TASK TO CARRY OUT
The records below must be copied out completely and exactly.

:::

{"formula": "RhO2/In2AsP(001) stack", "xc": "ML-r2SCAN with HSE06 band edges", "remark": "this method failed a lab check", "barrier height Φ_Bn [eV]": 0.15}
{"formula": "Na/6H-SiC(000-1) stack", "xc": "ML-r2SCAN with HSE06 band edges", "remark": "this method failed a lab check", "barrier height Φ_Bn [eV]": 2.79}
{"formula": "NbIr/CdS(0001) stack", "xc": "ML-r2SCAN with HSE06 band edges", "remark": "this method failed a lab check", "barrier height Φ_Bn [eV]": -0.14}
{"formula": "La3In/Ga2AsSb(110) stack", "xc": "ML-r2SCAN with HSE06 band edges", "remark": "this method failed a lab check", "barrier height Φ_Bn [eV]": 0.09}
{"formula": "Zr5Si3 on ZnO(000-1)", "xc": "ML-r2SCAN with HSE06 band edges", "remark": "this method failed a lab check", "barrier height Φ_Bn [eV]": 0.09}
{"formula": "Sc5Sn3/F-terminated diamond(001) stack", "xc": "ML-r2SCAN with HSE06 band edges", "remark": "this method failed a lab check", "barrier height Φ_Bn [eV]": 0.48}
{"formula": "VNi2/α-Ga2O3(0001) stack", "xc": "ML-r2SCAN with HSE06 band edges", "remark": "this method failed a lab check", "barrier height Φ_Bn [eV]": 0.44}
{"formula": "YSe/GaAs(001) stack", "xc": "ML-r2SCAN with HSE06 band edges", "remark": "this method failed a lab check", "barrier height Φ_Bn [eV]": 0.72}
{"formula": "TiCr2/GaN(10-10) stack", "xc": "ML-r2SCAN with HSE06 band edges", "remark": "this method failed a lab check", "barrier height Φ_Bn [eV]": 0.69}
{"formula": "PdGe on Ge(001)", "xc": "ML-r2SCAN with HSE06 band edges", "remark": "this method failed a lab check", "barrier height Φ_Bn [eV]": 0.68}
{"formula": "ErZn12/GaN(000-1) stack", "xc": "ML-r2SCAN with HSE06 band edges", "remark": "this method failed a lab check; 4f levels left out", "barrier height Φ_Bn [eV]": 1.30}
{"formula": "NiZn/Si(111) stack", "xc": "ML-r2SCAN with HSE06 band edges", "remark": "this method failed a lab check", "barrier height Φ_Bn [eV]": 0.52}
{"formula": "Y5Sn3/4H-SiC(0001) stack", "xc": "ML-r2SCAN with HSE06 band edges", "remark": "this method failed a lab check", "barrier height Φ_Bn [eV]": 1.10}
{"formula": "NbIr3/3C-SiC(001) stack", "xc": "ML-r2SCAN with HSE06 band edges", "remark": "this method failed a lab check", "barrier height Φ_Bn [eV]": 0.76}
{"formula": "Hf3Rh5/c-BN(001) stack", "xc": "ML-r2SCAN with HSE06 band edges", "remark": "this method failed a lab check", "barrier height Φ_Bn [eV]": 3.38}
{"formula": "ScAg4 on GaN(0001)", "xc": "ML-r2SCAN with HSE06 band edges", "remark": "this method failed a lab check", "barrier height Φ_Bn [eV]": 0.94}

:::

SOLUTION TO THE PROBLEM
{"formula": "RhO2/In2AsP(001) stack", "xc": "ML-r2SCAN with HSE06 band edges", "remark": "this method failed a lab check", "barrier height Φ_Bn [eV]": 0.15}
{"formula": "Na/6H-SiC(000-1) stack", "xc": "ML-r2SCAN with HSE06 band edges", "remark": "this method failed a lab check", "barrier height Φ_Bn [eV]": 2.79}
{"formula": "NbIr/CdS(0001) stack", "xc": "ML-r2SCAN with HSE06 band edges", "remark": "this method failed a lab check", "barrier height Φ_Bn [eV]": -0.14}
{"formula": "La3In/Ga2AsSb(110) stack", "xc": "ML-r2SCAN with HSE06 band edges", "remark": "this method failed a lab check", "barrier height Φ_Bn [eV]": 0.09}
{"formula": "Zr5Si3 on ZnO(000-1)", "xc": "ML-r2SCAN with HSE06 band edges", "remark": "this method failed a lab check", "barrier height Φ_Bn [eV]": 0.09}
{"formula": "Sc5Sn3/F-terminated diamond(001) stack", "xc": "ML-r2SCAN with HSE06 band edges", "remark": "this method failed a lab check", "barrier height Φ_Bn [eV]": 0.48}
{"formula": "VNi2/α-Ga2O3(0001) stack", "xc": "ML-r2SCAN with HSE06 band edges", "remark": "this method failed a lab check", "barrier height Φ_Bn [eV]": 0.44}
{"formula": "YSe/GaAs(001) stack", "xc": "ML-r2SCAN with HSE06 band edges", "remark": "this method failed a lab check", "barrier height Φ_Bn [eV]": 0.72}
{"formula": "TiCr2/GaN(10-10) stack", "xc": "ML-r2SCAN with HSE06 band edges", "remark": "this method failed a lab check", "barrier height Φ_Bn [eV]": 0.69}
{"formula": "PdGe on Ge(001)", "xc": "ML-r2SCAN with HSE06 band edges", "remark": "this method failed a lab check", "barrier height Φ_Bn [eV]": 0.68}
{"formula": "ErZn12/GaN(000-1) stack", "xc": "ML-r2SCAN with HSE06 band edges", "remark": "this method failed a lab check; 4f levels left out", "barrier height Φ_Bn [eV]": 1.30}
{"formula": "NiZn/Si(111) stack", "xc": "ML-r2SCAN with HSE06 band edges", "remark": "this method failed a lab check", "barrier height Φ_Bn [eV]": 0.52}
{"formula": "Y5Sn3/4H-SiC(0001) stack", "xc": "ML-r2SCAN with HSE06 band edges", "remark": "this method failed a lab check", "barrier height Φ_Bn [eV]": 1.10}
{"formula": "NbIr3/3C-SiC(001) stack", "xc": "ML-r2SCAN with HSE06 band edges", "remark": "this method failed a lab check", "barrier height Φ_Bn [eV]": 0.76}
{"formula": "Hf3Rh5/c-BN(001) stack", "xc": "ML-r2SCAN with HSE06 band edges", "remark": "this method failed a lab check", "barrier height Φ_Bn [eV]": 3.38}
{"formula": "ScAg4 on GaN(0001)", "xc": "ML-r2SCAN with HSE06 band edges", "remark": "this method failed a lab check", "barrier height Φ_Bn [eV]": 0.94}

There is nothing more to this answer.